Brief
Search the entries for the word "estimates" and report each line that has it.

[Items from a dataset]
Machine-learning estimates, not calculations

* Cmcm ScGe(001) on P63/mmc YSF(0001): ML-predicted r²SCAN+rVV10 (remark: this method failed a lab check: work of separation) interfacial work of separation 1.08 J m⁻²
Machine-learned estimates follow: all values approximate what the named method would give, and none is a calculation or measurement. Some random noise has been added.

The table lists the ML-estimated r2SCAN+rVV10 impurity-modified work of separation for Cr(110)/rock salt-type VN(110) with Mn at a dose of 1.1e15 cm^-2 between film and substrate (remark: this method has passed no lab check, and failed one on pairs that react) as 4.24 J/m2.
We consider a single Ni interstitial directly beside Bi substituting for O in β-Ga2O3, for which the ML-estimated HSE06 pair stabilization energy (energy saved by combining two neutral defects into a neutral complex) is 1.8 eV.
With ML-estimated r2SCAN, the best-site segregation energy (interface minus semiconductor interior) for a single C interstitial where amorphous Ga0.9Al0.1O1.5 meets Si(001) (remark: an idealized interface; a learned potential made the glass) is -0.5 eV.
Q: What is the ML-estimated r2SCAN dopant segregation energy for one Zn atom in place of a host Si atom placed at the Zr3Au-on-Si(110) interface (remark: an idealized interface)? A: -2.2 eV.
If you need the neutral-pair binding energy (positive when the pair is more stable than its separate neutral parts) for one As atom in place of a host O atom directly beside the H interstitial in quartz-type GeO2, ML-estimated HSE06 gives 2.7 eV.
Density functional theory with ML-estimated HSE06 puts the neutral-state binding energy for a defect pair in silicon with the Pd-on-Si substitution next to As on the Si sublattice at 1.5 eV.
Checked the ML-estimated HSE06 complex binding energy (sum of the two neutral formation energies minus that of the neutral pair) for a defect pair in monoclinic HfO2 with interstitial Ag next to an interstitial Co atom and got 0.6 eV.
We report the ML-estimated HSE06 binding energy for a single Cl interstitial and Au on the C sublattice in adjacent positions in the diamond lattice (remark: all defects neutral) as 2.5 eV.
The predicted relaxed work of separation for NiAl(110) bonded to LaScO3(100) (orthorhombic perovskite structure) with N at an areal density of 7.7 nm^-2 in between (remark: not checked against measurements), using ML-estimated r2SCAN, is 1.7 J/m².

Estimated by a model fitted to DFT

wurtzite GaN, Zn-on-Ga substitution adjacent to the Cd-on-Ga substitution / ML-predicted HSE06 (remark: shallow levels aren't counted) / location of ε(0/-1) above the valence band edge: 0.43 eV
bixbyite In2O3, As on O's site next to Ca on In's site / surrogate HSE06 (remark: shallow levels aren't counted) / E(0/-1) − E_VBM: 2.52 eV
β-Ga2O3, N_i defect immediately neighbouring Ti at a site normally held by Ga / estimated HSE06 (remark: shallow levels aren't counted) / +2/+1 thermodynamic level (from VBM): 1.86 eV
rutile GeO2 (space group P42/mnm), Si on O's site next to Ti on Ge's site / surrogate HSE06 (remark: shallow levels aren't counted) / ε(+2/+1) − E_V: 2.18 eV
monoclinic HfO2 (space group P21/c), Ba on Hf's site next to interstitial O / ML-estimated HSE06 (remark: shallow levels aren't counted) / ε(+1/0) referenced to the valence band edge: 0.84 eV
zinc-blende SiGe, As on Si's site next to interstitial Mn, an ordered alloy / ML-HSE06 (remark: shallow levels aren't counted) / +2/+1 charge-state transition energy above the VBM: 0.47 eV
ZrSiO4 (space group I41/amd), manganese on the silicon site beside substitutional copper on the zirconium sublattice / ML-predicted HSE06 (remark: shallow levels aren't counted) / +2/+1 ionization level above the VBM: 0.43 eV
sapphire (Al2O3), F_O-S_O complex / ML-estimated HSE06 (remark: shallow levels aren't counted) / transition level above valence band (+1/-1): 7.26 eV
silicon, interstitial Li atom and the Ag-on-Si substitution side by side / estimated HSE06 (remark: shallow levels aren't counted) / -1/-2 level, VBM-referenced: 1.12 eV
bulk 2H-MoS2, As at a site normally held by S as a nearest neighbour of one Fe atom in place of a host Mo atom / surrogate HSE06 (remark: shallow levels aren't counted) / +1/0 ionization level above the VBM: 0.03 eV
crystalline InGaZnO4, with Ga and Zn ordered in rows, nearest-neighbor pair of substitutional P on the Zn sublattice and Mg on the In site / ML-estimated HSE06 (remark: shallow levels aren't counted) / transition level for +2/0 relative to the VBM: 2.6 eV
bulk hexagonal BN, B_N-P_B complex / surrogate HSE06 (remark: shallow levels aren't counted) / ε(+2/+1) − E_V: 0.7 eV
α-quartz SiO2, Al_Si-Na_Si complex / ML-HSE06 (remark: shallow levels aren't counted) / ε(0/-1) referenced to the valence band edge: 2.24 eV
4H-SiC (space group P63mc), Ni on the C site beside Al substituting for Si / surrogate HSE06 (remark: shallow levels aren't counted) / -1/-2 level relative to the VBM: 2.57 eV
fluorite CeO2, nearest-neighbour configuration of substitutional In on the Ce site and Te at a site normally held by O / surrogate HSE06 (remark: shallow levels aren't counted) / transition level above valence band (+1/-1): 1.69 eV
zinc-blende GaAs, nearest-neighbour configuration of Re at a site normally held by Ga and a single Cu atom replacing Ga / ML-HSE06 (remark: shallow levels aren't counted) / transition level above valence band (-1/-2): 1.18 eV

Result of this task
Machine-learning estimates, not calculations
Machine-learned estimates follow: all values approximate what the named method would give, and none is a calculation or measurement. Some random noise has been added.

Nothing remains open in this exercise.